WORK INSTRUCTIONS: The answer must be an exact copy of the lines from the one containing "r2SCAN+U gives tetragonal" through the final line of the material, both included, and nothing else.

"""

r2SCAN+rVV10 predicts that hexagonal Al2Cr2Se5 in No. 194 (remark: the magnetic order is undecided) has a magnetic moment of 0.89 μB/atom.
r2SCAN+U+rVV10 predicts that Cu13O7 in C2/m has a density of 5.98 g/cm³ and an energy above competing phases of 47 meV/atom.
r2SCAN+rVV10 gives cubic Pb3SnTe4 in No. 221 a density of 7.72 g/cm³, an energy above competing phases of 5 meV/atom and a cohesive energy of 3.28 eV/atom.
DFT (r2SCAN) predicts that the tetragonal Zr2Si(112) surface in No. 140 has a work function of 3.29 eV.
hybrid DFT (HSE06) predicts that tetragonal Cs2MgCl4 in No. 139 has a theoretical band gap of 6.36 eV.
DFT (r2SCAN) predicts that monoclinic (NH4)3MgZn4In2F15 in No. 5 has a magnetic moment of 0.00 μB/atom.
DFT (r2SCAN) gives the hexagonal MgTa5N6(10-11) surface in No. 194 a surface energy of 2.71 J/m2.
r2SCAN+rVV10 predicts that the trigonal Nb(SeO3)F3(11-20) surface in No. 143 has a surface energy of 0.57 J/m2.
DFT (r2SCAN) predicts that triclinic GdHf3Ti8O23Cl in No. 1 (remark: the magnetic order is undecided) has a largest atomic moment of 6.79 μB and a magnetisation of 0.19 T.
r2SCAN+rVV10 predicts that the cubic Rb5Ga12Ge14As8(110) surface in No. 216 has a surface energy of 0.76 J/m2.
DFT (r2SCAN) gives monoclinic Ta3Ag in No. 12 a density of 15.13 g/cm³, a cohesive energy of 6.61 eV/atom and a states at Fermi level of 0.938 per eV per atom.
a calculation of effective masses (r2SCAN on HSE06's structure, without spin-orbit coupling) predicts that Ga3AlN4 in Cmc21 has a distance from the holes' edge to the other spin's of 0.00 eV.
DFT (r2SCAN) predicts that monoclinic MgMnCr5Te8 in No. 12 has a largest atomic moment of 4.39 μB, a magnetisation of 0.71 T, a size of the spin polarisation at Fermi level of 100 % and a lead of parallel spins over the best other order of 8 meV per magnetic atom.
DFT (r2SCAN) gives monoclinic PaV31C31H in No. 12 a bulk modulus of 288 GPa.
DFT (r2SCAN) gives tetragonal MgZr in No. 129 a shear modulus of 35 GPa and a Young's modulus of 88 GPa.
DFT (r2SCAN) gives tetragonal Zn8Ge3SiO16 in No. 81 a density of 5.13 g/cm³, an energy above competing phases of 18 meV/atom and a cohesive energy of 4.49 eV/atom.
RPBE predicts that the (001) surface of CuAs2O6 in C2/m (slab: large) (remark: relaxed again to a volume 10% larger than its try's) has an adsorption energy of OOH by RPBE of 4.05 eV.
hybrid DFT (HSE06) predicts that Na4AgCl6 in Cc has a theoretical band gap of 1.53 eV.
r2SCANh gives Li4Mg2GeSi3Te4Se8 in P1 a formation energy of -0.85 eV/atom.
DFT (r2SCAN) gives orthorhombic Pd17Se2 in No. 38 a bulk modulus of 143 GPa.
DFT (r2SCAN) gives monoclinic Co3NiIr2 in No. 6 a largest atomic moment of 2.07 μB, a magnetisation of 1.28 T, a size of the spin polarisation at Fermi level of 25 % and a lead of parallel spins over the best other order of 100 meV per magnetic atom.
r2SCAN+U gives tetragonal MnAs2O4 in No. 135 a theoretical band gap of 2.33 eV.
r2SCAN+rVV10 gives the triclinic PbBiGaHf2Ti3O16(22-1) surface in No. 2 a semilocal ionisation energy of 7.66 eV and a semilocal electron affinity of 5.54 eV.
DFT-PBEsol predicts that the (211) surface of YPt4Zn in F-43m has a surface energy of 1.68 J/m2.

"""

TASK OUTPUT:
r2SCAN+U gives tetragonal MnAs2O4 in No. 135 a theoretical band gap of 2.33 eV.
r2SCAN+rVV10 gives the triclinic PbBiGaHf2Ti3O16(22-1) surface in No. 2 a semilocal ionisation energy of 7.66 eV and a semilocal electron affinity of 5.54 eV.
DFT-PBEsol predicts that the (211) surface of YPt4Zn in F-43m has a surface energy of 1.68 J/m2.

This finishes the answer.